WORK INSTRUCTION:
From the entries below, return exactly the lines beginning at the one that contains "O 5.786 9.027 -2.509" and ending at the one that contains "Hf 9.33 4.967 -1.538", both of them included, and only those lines.

[Stored items]
Hf 1.757 10.576 -3.697
Hf 6.864 10.573 -3.704
Hf 11.984 10.578 -3.718
Hf 6.873 15.76 -3.712
O 8.59 -0.869 -3.427
O 3.485 4.315 -3.423
O 8.592 4.317 -3.431
O -1.506 9.489 -3.382
O 3.482 9.5 -3.426
O 8.586 9.495 -3.425
O 3.484 14.678 -3.428
O 8.589 14.68 -3.427
O 5.304 1.333 -2.726
O 10.416 1.335 -2.741
O 0.201 6.507 -2.727
O 5.303 6.519 -2.724
O 10.409 6.518 -2.735
O 0.198 11.706 -2.713
O 5.304 11.696 -2.734
O 10.411 11.672 -2.743
O 5.305 16.881 -2.735
O 5.787 -1.335 -2.506
O 5.789 3.844 -2.502
O 10.895 3.848 -2.517
O 0.673 3.853 -2.51
O 0.715 9.02 -2.483
O 5.786 9.027 -2.509
O 10.898 9.025 -2.516
O 0.682 14.218 -2.498
O 5.789 14.205 -2.512
O 2.494 0.866 -1.806
O 7.61 0.861 -1.812
O 2.507 6.046 -1.813
O 7.607 6.042 -1.807
O 12.717 6.058 -1.831
O 2.501 11.23 -1.807
O 7.613 11.232 -1.818
O 2.51 16.41 -1.811
Hf 4.215 -0.215 -1.528
Hf -0.897 4.97 -1.525
Hf 4.229 4.969 -1.529
Hf 9.33 4.967 -1.538
Hf -0.841 10.138 -1.479
Hf 4.219 10.149 -1.533
Hf 9.332 10.148 -1.54
Hf -0.897 15.33 -1.524
Hf 4.229 15.325 -1.541
Hf 1.325 2.392 -1.116
Hf 6.442 2.371 -1.094
Hf 11.542 2.375 -1.11
Hf 1.342 7.546 -1.086
Hf 6.44 7.559 -1.094
Hf 11.548 7.562 -1.099
Hf 1.333 12.745 -1.086
Hf 6.439 12.736 -1.096
Hf 1.325 17.914 -1.099
O 3.06 3.467 -0.818
O 8.162 3.45 -0.822
O 13.24 3.47 -0.825
O 3.056 8.636 -0.81
O 8.159 8.639 -0.817
O 3.052 13.822 -0.817
O 4.875 6.439 -0.114
O 9.984 6.438 -0.127
O 4.875 11.619 -0.129
O 0.185 19.41 0.044
O 0.238 3.943 0.102
O 5.369 3.931 0.106
O 10.463 3.925 0.096
O 0.249 9.108 0.12
O 5.36 9.108 0.099
O 10.465 9.108 0.099
O 0.244 14.284 0.112
O 5.359 14.288 0.1
O 2.074 6.906 0.804
O 7.181 6.91 0.798
O 12.291 6.908 0.789
O 2.073 12.087 0.8
O 7.182 12.084 0.797
O 2.067 17.277 0.803
Hf 3.794 7.989 1.079
Hf 8.901 7.988 1.074
Hf 3.789 13.171 1.074
Hf 6.015 5.402 1.519
Hf 6.009 10.576 1.511
O 2.629 4.33 1.799
O 2.609 9.496 1.795
O 7.73 9.494 1.8
O 2.614 14.677 1.8
O 4.447 6.519 2.495
O 4.447 11.699 2.464
O 4.924 9.029 2.701
Hf 3.342 10.151 3.674

A periodic cell (BiHf47O96, charge +1), relaxed in HSE06:
144
Lattice="-4.2489 10.3633 -5.2169 4.2489 10.3633 5.2169 11.0918 -5.1816 -5.2374" pbc="T T T"
Bi 7.753 5.374 -8.905
O 6.186 6.503 -7.975
O 6.667 3.851 -7.732
O 6.638 9.02 -7.731
O 8.482 0.875 -7.041
O 3.374 6.06 -7.038
O 8.496 6.056 -7.03
O 8.479 11.232 -7.041
Hf 5.078 10.154 -6.755
Hf 5.055 4.958 -6.732
Hf 7.318 2.368 -6.298
Hf 2.194 7.566 -6.317
Hf 7.301 7.59 -6.292
O 9.02 -1.716 -6.044
O 3.902 3.459 -6.024
O 9.029 3.473 -6.036
O -1.209 8.65 -6.017
O 3.911 8.646 -6.031
O 9.022 8.649 -6.031
O 10.847 -3.913 -5.374
O 10.852 1.262 -5.352
O 5.736 6.443 -5.357
O 10.856 11.639 -5.351
O 5.74 1.255 -5.335
O 0.622 6.443 -5.34
O 10.851 6.443 -5.342
O 0.622 11.621 -5.329
O 5.738 11.618 -5.345
O 6.213 3.923 -5.118
O 1.109 9.105 -5.113
O 6.219 9.105 -5.116
O 8.051 1.72 -4.427
O 2.933 6.898 -4.428
O 8.049 6.904 -4.431
O -2.196 12.094 -4.425
O 2.933 12.084 -4.42
O 8.037 12.082 -4.431
Hf 9.75 -2.35 -4.168
Hf -0.439 7.957 -4.155
Hf 4.65 2.798 -4.136
Hf 9.769 2.806 -4.145
Hf 4.645 7.986 -4.139
Hf 9.766 7.999 -4.141
Hf 9.733 13.149 -4.146
Hf -0.437 13.178 -4.123
Hf 4.655 13.169 -4.145
Hf 6.862 0.215 -3.704
Hf 11.99 0.213 -3.714
Hf 1.767 5.39 -3.704
Hf 6.873 5.395 -3.706
Hf 11.984 5.406 -3.71
Hf 1.761 10.581 -3.702
Hf 6.862 10.575 -3.699
Hf 11.984 10.585 -3.711
Hf 6.873 15.762 -3.712
O 8.585 -0.863 -3.43
O 3.475 4.301 -3.412
O 8.592 4.312 -3.427
O -1.593 9.504 -3.405
O 3.47 9.489 -3.417
O 8.587 9.497 -3.423
O 3.482 14.676 -3.421
O 8.596 14.671 -3.415
O 5.3 1.333 -2.725
O 10.422 1.334 -2.738
O 0.2 6.508 -2.729
O 5.303 6.512 -2.735
O 10.416 6.524 -2.734
O 0.19 11.699 -2.716
O 5.299 11.696 -2.73
O 10.416 11.711 -2.729
O 5.313 16.88 -2.732
O 5.784 -1.33 -2.507
O 0.671 3.849 -2.51
O 5.787 3.845 -2.504
O 10.903 3.849 -2.514
O 0.656 9.022 -2.5
O 5.782 9.029 -2.506
O 10.898 9.039 -2.513
O 0.677 14.211 -2.502
O 5.793 14.209 -2.511
O 2.494 0.872 -1.811
O 7.612 0.872 -1.819
O 2.503 6.043 -1.811
O 7.613 6.052 -1.82
O 12.723 6.057 -1.828
O 2.491 11.226 -1.805
O 7.613 11.238 -1.82
O 2.511 16.419 -1.815
Hf 4.216 -0.21 -1.53
Hf -0.892 4.974 -1.53
Hf 4.22 4.961 -1.528
Hf 9.331 4.967 -1.537
Hf -0.842 10.145 -1.482
Hf 4.214 10.146 -1.527
Hf 9.327 10.151 -1.534
Hf -0.892 15.336 -1.525
Hf 4.23 15.326 -1.539
Hf 1.32 2.389 -1.12
Hf 6.443 2.375 -1.093
Hf 11.55 2.375 -1.109
Hf 1.335 7.545 -1.087
Hf 6.439 7.557 -1.097
Hf 11.542 7.563 -1.102
Hf 1.333 12.746 -1.087
Hf 6.431 12.732 -1.095
Hf 1.344 17.906 -1.101
O 13.292 3.45 -0.824
O 3.042 3.451 -0.791
O 8.16 3.461 -0.813
O 3.044 8.636 -0.808
O 8.155 8.646 -0.812
O 3.047 13.826 -0.815
O 4.874 6.435 -0.121
O 9.986 6.438 -0.125
O 4.868 11.62 -0.121
O 0.238 3.932 0.104
O 5.354 3.923 0.111
O 10.475 3.925 0.095
O 0.251 9.109 0.116
O 5.35 9.105 0.109
O 10.467 9.106 0.099
O 0.238 14.3 0.111
O 5.355 14.292 0.099
O 0.235 19.501 0.129
O 2.072 6.895 0.8
O 7.183 6.903 0.792
O 12.3 6.902 0.782
O 2.064 12.094 0.802
O 7.18 12.078 0.793
O 2.069 17.276 0.802
Hf 3.789 7.984 1.081
Hf 8.898 7.989 1.074
Hf 3.783 13.175 1.073
Hf 6.015 5.399 1.511
Hf 6.007 10.576 1.516
O 2.611 4.301 1.812
O 2.61 9.498 1.795
O 7.721 9.489 1.804
O 2.611 14.685 1.799
O 4.446 6.509 2.49
O 4.436 11.701 2.483
O 4.913 9.023 2.729
Hf 3.338 10.158 3.669

A periodic cell (BiHf47O96, charge -1), relaxed in HSE06:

WRITTEN ANSWER:
O 5.786 9.027 -2.509
O 10.898 9.025 -2.516
O 0.682 14.218 -2.498
O 5.789 14.205 -2.512
O 2.494 0.866 -1.806
O 7.61 0.861 -1.812
O 2.507 6.046 -1.813
O 7.607 6.042 -1.807
O 12.717 6.058 -1.831
O 2.501 11.23 -1.807
O 7.613 11.232 -1.818
O 2.51 16.41 -1.811
Hf 4.215 -0.215 -1.528
Hf -0.897 4.97 -1.525
Hf 4.229 4.969 -1.529
Hf 9.33 4.967 -1.538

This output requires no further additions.